PROBLEM DETAILS:
Copy exactly the lines of the data below that run from the line holding "Tm -8.682 -6.647 28.246" through the line holding "O -4.562 -1.811 32.781", both ends included.

★ ★ ★ ★ ★ ★ ★

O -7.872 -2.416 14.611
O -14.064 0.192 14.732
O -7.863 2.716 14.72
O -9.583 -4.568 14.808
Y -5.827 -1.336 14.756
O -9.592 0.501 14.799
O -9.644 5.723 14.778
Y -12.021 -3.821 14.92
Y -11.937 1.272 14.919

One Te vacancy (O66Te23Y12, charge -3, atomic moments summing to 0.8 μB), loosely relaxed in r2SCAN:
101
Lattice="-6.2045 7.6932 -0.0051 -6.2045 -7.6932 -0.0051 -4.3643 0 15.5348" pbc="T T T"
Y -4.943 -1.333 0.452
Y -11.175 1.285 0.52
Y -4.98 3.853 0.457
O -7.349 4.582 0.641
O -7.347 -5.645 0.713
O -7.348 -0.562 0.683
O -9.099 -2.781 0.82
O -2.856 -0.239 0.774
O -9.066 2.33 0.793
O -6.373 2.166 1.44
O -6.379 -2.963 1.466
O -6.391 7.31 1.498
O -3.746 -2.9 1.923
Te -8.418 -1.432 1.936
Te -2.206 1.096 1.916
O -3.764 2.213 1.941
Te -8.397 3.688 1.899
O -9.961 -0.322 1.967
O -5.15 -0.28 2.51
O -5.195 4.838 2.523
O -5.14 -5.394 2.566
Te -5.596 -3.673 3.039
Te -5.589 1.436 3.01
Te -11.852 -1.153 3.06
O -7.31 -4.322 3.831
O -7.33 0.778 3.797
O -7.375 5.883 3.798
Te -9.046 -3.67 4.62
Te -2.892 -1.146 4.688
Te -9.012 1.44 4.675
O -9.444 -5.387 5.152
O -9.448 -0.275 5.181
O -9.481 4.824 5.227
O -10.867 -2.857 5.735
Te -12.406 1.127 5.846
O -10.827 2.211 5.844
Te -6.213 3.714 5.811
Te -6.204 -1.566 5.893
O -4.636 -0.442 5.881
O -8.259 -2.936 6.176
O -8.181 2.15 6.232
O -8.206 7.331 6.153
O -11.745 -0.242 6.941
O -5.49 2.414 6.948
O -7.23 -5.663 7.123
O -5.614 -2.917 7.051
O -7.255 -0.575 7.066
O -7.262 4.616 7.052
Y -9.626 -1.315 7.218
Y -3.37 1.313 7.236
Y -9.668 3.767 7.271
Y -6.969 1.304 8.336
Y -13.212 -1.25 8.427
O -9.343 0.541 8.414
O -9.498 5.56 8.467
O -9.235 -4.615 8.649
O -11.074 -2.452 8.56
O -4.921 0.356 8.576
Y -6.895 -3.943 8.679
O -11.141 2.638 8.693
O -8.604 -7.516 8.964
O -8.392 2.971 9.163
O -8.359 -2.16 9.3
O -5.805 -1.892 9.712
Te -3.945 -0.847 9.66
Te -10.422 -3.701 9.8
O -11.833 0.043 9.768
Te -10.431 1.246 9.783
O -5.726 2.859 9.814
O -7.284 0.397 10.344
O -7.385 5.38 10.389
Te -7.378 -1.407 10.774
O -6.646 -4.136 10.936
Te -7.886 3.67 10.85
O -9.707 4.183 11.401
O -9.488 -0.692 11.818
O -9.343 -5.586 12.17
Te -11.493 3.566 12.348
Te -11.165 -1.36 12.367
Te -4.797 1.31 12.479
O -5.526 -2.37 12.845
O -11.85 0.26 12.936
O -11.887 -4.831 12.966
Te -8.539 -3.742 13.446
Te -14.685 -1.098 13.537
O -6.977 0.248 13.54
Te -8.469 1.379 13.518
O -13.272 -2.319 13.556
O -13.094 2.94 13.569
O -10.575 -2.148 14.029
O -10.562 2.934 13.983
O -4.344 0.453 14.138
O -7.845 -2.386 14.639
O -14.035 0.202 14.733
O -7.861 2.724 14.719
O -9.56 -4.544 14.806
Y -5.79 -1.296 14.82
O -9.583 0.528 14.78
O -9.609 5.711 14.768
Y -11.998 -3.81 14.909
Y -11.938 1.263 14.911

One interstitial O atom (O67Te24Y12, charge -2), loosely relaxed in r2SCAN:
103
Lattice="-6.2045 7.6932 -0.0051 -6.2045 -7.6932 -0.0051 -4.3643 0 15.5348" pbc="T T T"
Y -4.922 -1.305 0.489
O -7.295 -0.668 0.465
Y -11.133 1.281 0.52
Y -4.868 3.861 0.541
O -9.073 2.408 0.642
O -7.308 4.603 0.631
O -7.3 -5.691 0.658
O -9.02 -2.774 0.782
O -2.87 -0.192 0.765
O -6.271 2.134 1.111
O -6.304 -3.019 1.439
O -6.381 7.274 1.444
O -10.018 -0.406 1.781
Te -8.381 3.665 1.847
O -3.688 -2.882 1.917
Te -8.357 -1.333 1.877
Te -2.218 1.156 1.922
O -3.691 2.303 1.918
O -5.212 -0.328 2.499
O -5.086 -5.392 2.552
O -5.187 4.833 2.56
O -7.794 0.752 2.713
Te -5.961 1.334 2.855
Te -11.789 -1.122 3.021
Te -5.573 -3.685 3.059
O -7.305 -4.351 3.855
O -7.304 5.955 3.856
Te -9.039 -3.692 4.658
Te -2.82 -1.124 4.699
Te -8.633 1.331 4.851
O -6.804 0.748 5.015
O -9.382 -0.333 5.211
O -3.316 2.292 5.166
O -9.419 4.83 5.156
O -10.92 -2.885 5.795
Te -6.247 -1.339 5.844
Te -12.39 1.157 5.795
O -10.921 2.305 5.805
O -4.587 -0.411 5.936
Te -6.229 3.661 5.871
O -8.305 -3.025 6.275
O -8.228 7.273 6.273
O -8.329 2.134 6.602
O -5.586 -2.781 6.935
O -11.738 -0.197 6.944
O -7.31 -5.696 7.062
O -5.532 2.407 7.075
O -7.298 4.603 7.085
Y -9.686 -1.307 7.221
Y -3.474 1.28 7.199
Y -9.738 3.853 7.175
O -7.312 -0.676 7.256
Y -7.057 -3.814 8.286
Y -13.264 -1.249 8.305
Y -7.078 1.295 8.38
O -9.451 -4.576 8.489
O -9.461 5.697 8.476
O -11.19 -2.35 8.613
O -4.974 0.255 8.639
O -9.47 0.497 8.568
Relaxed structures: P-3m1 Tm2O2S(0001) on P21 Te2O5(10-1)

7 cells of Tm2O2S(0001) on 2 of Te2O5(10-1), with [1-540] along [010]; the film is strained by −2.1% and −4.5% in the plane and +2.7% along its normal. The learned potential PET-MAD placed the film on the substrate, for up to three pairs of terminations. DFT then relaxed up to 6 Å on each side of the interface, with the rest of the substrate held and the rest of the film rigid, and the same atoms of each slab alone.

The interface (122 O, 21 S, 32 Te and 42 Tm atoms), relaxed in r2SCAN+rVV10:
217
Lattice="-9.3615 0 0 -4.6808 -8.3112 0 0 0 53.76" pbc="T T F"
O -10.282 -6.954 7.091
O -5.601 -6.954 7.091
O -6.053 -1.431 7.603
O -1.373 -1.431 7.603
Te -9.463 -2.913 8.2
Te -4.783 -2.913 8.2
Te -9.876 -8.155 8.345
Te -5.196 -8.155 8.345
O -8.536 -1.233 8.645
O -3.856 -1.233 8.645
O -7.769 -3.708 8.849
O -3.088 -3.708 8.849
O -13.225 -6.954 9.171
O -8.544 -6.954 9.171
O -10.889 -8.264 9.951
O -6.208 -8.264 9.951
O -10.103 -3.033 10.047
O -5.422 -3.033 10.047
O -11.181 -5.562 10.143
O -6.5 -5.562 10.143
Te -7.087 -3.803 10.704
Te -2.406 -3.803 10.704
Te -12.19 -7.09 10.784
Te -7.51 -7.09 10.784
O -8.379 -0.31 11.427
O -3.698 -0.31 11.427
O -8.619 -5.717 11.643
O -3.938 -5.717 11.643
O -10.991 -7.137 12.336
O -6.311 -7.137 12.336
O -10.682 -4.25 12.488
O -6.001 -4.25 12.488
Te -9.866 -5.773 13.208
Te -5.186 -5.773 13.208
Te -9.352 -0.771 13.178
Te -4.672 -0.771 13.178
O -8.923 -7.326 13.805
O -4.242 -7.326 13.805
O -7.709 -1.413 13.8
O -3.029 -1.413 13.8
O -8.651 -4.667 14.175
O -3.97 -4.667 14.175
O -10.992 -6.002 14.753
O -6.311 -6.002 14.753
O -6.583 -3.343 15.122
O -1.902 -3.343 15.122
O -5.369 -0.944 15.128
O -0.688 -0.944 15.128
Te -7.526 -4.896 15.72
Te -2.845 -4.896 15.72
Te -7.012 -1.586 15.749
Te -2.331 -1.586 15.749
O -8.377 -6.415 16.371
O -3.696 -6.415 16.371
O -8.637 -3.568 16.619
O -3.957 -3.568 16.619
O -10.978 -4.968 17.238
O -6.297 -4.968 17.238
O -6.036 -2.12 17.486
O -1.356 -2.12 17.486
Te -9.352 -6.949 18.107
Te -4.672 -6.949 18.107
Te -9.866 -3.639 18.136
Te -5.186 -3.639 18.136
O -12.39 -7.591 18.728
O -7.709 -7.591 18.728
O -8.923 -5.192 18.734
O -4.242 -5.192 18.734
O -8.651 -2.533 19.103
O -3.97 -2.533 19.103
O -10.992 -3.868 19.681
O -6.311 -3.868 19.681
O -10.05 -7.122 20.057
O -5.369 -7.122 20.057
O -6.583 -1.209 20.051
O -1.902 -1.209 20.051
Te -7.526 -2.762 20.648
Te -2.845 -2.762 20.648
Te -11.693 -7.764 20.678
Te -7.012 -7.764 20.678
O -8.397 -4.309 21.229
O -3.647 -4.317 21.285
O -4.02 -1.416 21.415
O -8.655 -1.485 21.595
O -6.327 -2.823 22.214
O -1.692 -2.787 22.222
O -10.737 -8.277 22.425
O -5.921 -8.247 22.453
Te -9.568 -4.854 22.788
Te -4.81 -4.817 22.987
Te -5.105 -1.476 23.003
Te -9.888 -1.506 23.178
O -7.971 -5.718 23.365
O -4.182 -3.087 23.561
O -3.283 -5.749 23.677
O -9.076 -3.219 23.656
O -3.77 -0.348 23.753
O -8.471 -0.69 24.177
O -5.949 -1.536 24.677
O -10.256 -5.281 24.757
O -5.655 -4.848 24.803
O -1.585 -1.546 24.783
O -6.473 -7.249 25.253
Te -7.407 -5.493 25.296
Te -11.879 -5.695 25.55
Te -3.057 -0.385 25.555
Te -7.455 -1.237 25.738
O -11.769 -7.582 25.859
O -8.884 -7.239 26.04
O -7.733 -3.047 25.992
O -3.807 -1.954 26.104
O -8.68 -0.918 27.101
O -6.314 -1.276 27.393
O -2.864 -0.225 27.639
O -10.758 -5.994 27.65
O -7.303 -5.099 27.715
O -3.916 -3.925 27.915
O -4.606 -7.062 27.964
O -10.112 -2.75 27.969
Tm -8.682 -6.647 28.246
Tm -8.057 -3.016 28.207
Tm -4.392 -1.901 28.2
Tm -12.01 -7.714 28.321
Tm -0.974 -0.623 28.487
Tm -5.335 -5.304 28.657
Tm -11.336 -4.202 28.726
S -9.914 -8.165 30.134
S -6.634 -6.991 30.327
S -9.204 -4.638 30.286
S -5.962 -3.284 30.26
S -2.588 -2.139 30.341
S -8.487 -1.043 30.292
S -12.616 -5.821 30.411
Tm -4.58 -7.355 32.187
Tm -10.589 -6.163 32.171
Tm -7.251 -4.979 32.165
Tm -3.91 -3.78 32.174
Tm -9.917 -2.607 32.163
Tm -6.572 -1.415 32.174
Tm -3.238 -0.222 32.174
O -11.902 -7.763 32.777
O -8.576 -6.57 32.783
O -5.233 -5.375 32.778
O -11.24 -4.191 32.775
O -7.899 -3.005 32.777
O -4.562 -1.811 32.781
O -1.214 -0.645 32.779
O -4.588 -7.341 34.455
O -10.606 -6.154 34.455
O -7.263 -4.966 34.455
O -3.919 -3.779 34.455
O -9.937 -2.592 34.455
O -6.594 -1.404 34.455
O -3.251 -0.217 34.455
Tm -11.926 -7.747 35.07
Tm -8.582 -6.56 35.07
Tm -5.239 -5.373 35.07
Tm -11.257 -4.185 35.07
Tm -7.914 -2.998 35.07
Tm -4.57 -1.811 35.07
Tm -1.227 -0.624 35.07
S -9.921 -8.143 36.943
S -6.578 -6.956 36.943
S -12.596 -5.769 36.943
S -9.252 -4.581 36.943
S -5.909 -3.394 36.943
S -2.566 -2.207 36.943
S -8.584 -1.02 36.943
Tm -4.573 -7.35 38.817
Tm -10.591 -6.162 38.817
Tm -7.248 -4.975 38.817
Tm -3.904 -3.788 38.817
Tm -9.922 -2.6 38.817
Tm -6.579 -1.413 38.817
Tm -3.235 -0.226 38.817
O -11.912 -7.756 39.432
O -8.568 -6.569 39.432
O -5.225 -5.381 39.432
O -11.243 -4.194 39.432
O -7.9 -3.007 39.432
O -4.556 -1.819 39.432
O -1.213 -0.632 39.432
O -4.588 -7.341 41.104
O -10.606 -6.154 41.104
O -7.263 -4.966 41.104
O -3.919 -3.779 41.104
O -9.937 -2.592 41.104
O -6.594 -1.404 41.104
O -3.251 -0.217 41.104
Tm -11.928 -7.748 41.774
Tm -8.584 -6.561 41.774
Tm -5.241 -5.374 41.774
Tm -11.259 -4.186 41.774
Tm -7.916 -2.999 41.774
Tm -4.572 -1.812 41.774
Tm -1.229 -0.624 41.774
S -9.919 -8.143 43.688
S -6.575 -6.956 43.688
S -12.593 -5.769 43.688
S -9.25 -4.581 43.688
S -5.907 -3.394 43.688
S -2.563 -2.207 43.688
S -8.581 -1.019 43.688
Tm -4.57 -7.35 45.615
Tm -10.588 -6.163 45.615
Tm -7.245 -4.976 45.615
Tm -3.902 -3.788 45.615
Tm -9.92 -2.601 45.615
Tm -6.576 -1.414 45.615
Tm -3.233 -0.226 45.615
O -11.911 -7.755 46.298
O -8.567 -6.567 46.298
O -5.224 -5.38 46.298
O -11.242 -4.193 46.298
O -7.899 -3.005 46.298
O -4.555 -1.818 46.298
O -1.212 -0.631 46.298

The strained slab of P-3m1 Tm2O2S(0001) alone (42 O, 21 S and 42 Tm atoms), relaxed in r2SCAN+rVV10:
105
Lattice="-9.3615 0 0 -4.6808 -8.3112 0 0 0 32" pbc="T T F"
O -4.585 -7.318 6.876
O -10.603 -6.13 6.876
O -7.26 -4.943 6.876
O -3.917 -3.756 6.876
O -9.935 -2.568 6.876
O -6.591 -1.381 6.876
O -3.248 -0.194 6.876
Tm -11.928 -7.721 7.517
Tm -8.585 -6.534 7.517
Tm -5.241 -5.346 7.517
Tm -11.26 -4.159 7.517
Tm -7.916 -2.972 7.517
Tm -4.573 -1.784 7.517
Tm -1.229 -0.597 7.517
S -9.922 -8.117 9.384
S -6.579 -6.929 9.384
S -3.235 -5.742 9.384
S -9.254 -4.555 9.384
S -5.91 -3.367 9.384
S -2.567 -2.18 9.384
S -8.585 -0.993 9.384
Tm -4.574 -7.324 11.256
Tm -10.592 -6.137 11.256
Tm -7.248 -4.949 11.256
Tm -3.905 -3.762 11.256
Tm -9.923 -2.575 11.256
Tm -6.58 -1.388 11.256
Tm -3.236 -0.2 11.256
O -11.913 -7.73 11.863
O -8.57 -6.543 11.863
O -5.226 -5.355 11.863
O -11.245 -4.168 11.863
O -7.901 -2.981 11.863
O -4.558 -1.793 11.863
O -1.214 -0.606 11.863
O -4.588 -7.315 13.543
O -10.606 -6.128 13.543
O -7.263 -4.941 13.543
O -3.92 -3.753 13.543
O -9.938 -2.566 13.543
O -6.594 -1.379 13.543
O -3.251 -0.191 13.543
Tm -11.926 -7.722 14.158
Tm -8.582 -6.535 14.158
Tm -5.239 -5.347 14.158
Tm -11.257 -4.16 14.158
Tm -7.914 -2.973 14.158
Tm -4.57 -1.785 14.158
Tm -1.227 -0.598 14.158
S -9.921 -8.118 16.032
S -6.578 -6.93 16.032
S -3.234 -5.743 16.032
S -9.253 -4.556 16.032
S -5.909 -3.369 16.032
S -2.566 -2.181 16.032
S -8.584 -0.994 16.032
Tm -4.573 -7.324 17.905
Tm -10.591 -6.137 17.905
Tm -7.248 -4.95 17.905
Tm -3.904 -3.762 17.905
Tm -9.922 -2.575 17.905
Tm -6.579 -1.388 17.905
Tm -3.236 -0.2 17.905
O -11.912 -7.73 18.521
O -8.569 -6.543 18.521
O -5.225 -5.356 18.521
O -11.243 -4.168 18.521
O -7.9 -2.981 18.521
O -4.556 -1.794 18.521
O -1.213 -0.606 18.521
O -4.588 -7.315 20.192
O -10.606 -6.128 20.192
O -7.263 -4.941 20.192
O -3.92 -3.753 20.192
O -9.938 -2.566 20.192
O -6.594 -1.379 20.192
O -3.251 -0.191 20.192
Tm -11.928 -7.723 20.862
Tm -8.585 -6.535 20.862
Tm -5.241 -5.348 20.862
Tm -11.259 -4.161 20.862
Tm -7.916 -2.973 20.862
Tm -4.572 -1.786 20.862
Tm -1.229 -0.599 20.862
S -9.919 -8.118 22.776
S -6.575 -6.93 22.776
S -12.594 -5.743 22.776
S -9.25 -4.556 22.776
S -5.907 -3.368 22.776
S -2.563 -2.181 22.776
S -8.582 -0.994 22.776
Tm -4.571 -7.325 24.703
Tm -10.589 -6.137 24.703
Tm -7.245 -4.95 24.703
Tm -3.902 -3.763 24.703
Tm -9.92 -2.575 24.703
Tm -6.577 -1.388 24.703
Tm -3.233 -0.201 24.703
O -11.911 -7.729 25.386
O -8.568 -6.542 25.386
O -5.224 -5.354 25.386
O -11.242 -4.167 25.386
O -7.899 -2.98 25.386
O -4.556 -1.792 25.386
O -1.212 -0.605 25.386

★ ★ ★ ★ ★ ★ ★

YOUR SOLUTION:
Tm -8.682 -6.647 28.246
Tm -8.057 -3.016 28.207
Tm -4.392 -1.901 28.2
Tm -12.01 -7.714 28.321
Tm -0.974 -0.623 28.487
Tm -5.335 -5.304 28.657
Tm -11.336 -4.202 28.726
S -9.914 -8.165 30.134
S -6.634 -6.991 30.327
S -9.204 -4.638 30.286
S -5.962 -3.284 30.26
S -2.588 -2.139 30.341
S -8.487 -1.043 30.292
S -12.616 -5.821 30.411
Tm -4.58 -7.355 32.187
Tm -10.589 -6.163 32.171
Tm -7.251 -4.979 32.165
Tm -3.91 -3.78 32.174
Tm -9.917 -2.607 32.163
Tm -6.572 -1.415 32.174
Tm -3.238 -0.222 32.174
O -11.902 -7.763 32.777
O -8.576 -6.57 32.783
O -5.233 -5.375 32.778
O -11.24 -4.191 32.775
O -7.899 -3.005 32.777
O -4.562 -1.811 32.781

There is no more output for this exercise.